### EXERCISE DETAILS
Repeat the data that follows, keeping every character intact.

### PROVIDED DATA
Calculated properties

Q: What does AM05 give for YScAlN3 (P3m1) (remark: doubtful: the gap is so narrow that the bands may be inverted)?
A: The hole mass (harmonic mean over directions) is 0.417 m_e.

### YOUR RESPONSE
Calculated properties

Q: What does AM05 give for YScAlN3 (P3m1) (remark: doubtful: the gap is so narrow that the bands may be inverted)?
A: The hole mass (harmonic mean over directions) is 0.417 m_e.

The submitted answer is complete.